• **What is needed**
The answer must consist of every line in the data below that holds the word "other".
══ The data
First-principles data

Te₂Se in P6₃mc, [0001] axis strained uniaxially by +1.5% by LDA -> average electron effective mass 0.11 m0
C12H32N2O9 in C2 by r2SCAN+D3(BJ) -> average electron effective mass 3.03 m0
Rb₂I₃BrF₂ in Amm2, Amm2 configuration, 0% heteroatomic pairs by optB88-vdW -> average electron effective mass 0.38 m0
Pb₃SnSe₂Te₂ in P4mm by SCAN -> average electron effective mass 0.32 m0
Li₅PSe in P4/mmm, keeping the Li₅PS lattice by vdW-DF3-opt2 -> average electron effective mass 0.48 m0
MgPb₂I₆ in C2/m by MS-PBEl -> average electron effective mass 0.48 m0
15R-SiC by r²SCAN -> average electron effective mass 0.35 m0; vs lab value: electron mass 1 m_e (15R)
ScAl3BN5 in Cm by v2-sregTM -> average electron effective mass 0.58 m0
PbSnS₂ in Amm2, +2% (001) biaxial strain by HISS (remark: doubtful: the k-points may have missed a band edge, or a crossing of bands) -> average electron effective mass 0.21 m0
ordered Ga₀.₁₂₅Al₀.₈₇₅P₀.₂₅As₀.₇₅ in Pm, -2% (100) biaxial strain by r²SCAN -> average electron effective mass 0.33 m0
ordered Mg₀.₄Cd₀.₆S₀.₆Se₀.₄ in Imm2, [001] axis strained uniaxially by +0.5% by PBEsol -> average electron effective mass 0.15 m0
p-chloranil (C₆Cl₄O₂), at 3 GPa by LDA (remark: doubtful) -> average electron effective mass 2.64 m0
C₁₀H₈N₂S in P1̄, at 3 GPa by rVV10 -> average electron effective mass 2.36 m0
15R-ZnS, +1.5% shear deformation between [11̄00] and [112̄0] by r²SCAN -> average electron effective mass 0.20 m0; vs lab value: unstrained ZnS (hexagonal (C6v)): electron mass 0.28 m_e (single crystal)
K₅AgO₂Po in P4/mmm by r²SCAN (remark: doubtful) -> average electron effective mass 0.55 m0
HP1-SiS₂ in P2₁/c by r2SCAN+rVV10 -> average electron effective mass 0.65 m0
α-quartz GeO2 in P3121, -3% uniaxial strain along [0001], other dimensions held by MGGAC -> average electron effective mass 0.42 m0
Mg₄HgPbSe₄Te₂ in Cm, +3% (010) biaxial strain by rSCAN -> average electron effective mass 0.26 m0
LuScTa₂O₈ in P2, +0.75% (100) biaxial strain by PBEsol -> average electron effective mass 1.71 m0
ordered Cd₀.₄Mg₀.₆S₀.₆Se₀.₄ in Imm2 by r²SCAN -> average electron effective mass 0.22 m0
PtS₂Cl₆ in P1̄, at 4 GPa by HSE06+D3(BJ) -> average electron effective mass 0.67 m0
NaMnPO5 in P-1, +3% shear strain between [001] and [010] by PBEsol (remark: doubtful) -> average electron effective mass 1.64 m0
Sr₃Ga₂As₄ in C2/c, +0.8% (100) biaxial strain by r²SCAN -> average electron effective mass 0.34 m0
MgAg₂SnSe₄ in I4̄ by r²SCAN -> average electron effective mass 0.12 m0
BSc3N4 in Imm2 by PBEsol (remark: doubtful) -> average electron effective mass 0.50 m0
Pb6SnO8 in Fm-3m by HSE06 -> average electron effective mass 0.09 m0
Ag2CdSiS2Se2 in C2, +0.8% biaxial strain in the (001) plane by PBEsol -> average electron effective mass 0.12 m0
γ-glycine (C₂H₅NO₂), at 4 GPa by r2SCAN+D3(BJ) -> average electron effective mass 2.00 m0
CIN in P4/nmm by r2SCAN+rVV10 (remark: doubtful) -> average electron effective mass 1.32 m0
BiAsO4 in I41/amd by PBEsol -> average electron effective mass 1.40 m0
Ba₃HfMn₂O₉ in P3̄m1, +4.5% shear deformation between [0001] and [112̄0] by PBEsol (remark: doubtful) -> average electron effective mass 0.60 m0
Al₂Se₃ in Pna2₁, under uniaxial strain of +1.6% in the [100] direction, other dimensions fixed by r²SCAN -> average electron effective mass 0.17 m0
════
• **Final answer**
α-quartz GeO2 in P3121, -3% uniaxial strain along [0001], other dimensions held by MGGAC -> average electron effective mass 0.42 m0
Al₂Se₃ in Pna2₁, under uniaxial strain of +1.6% in the [100] direction, other dimensions fixed by r²SCAN -> average electron effective mass 0.17 m0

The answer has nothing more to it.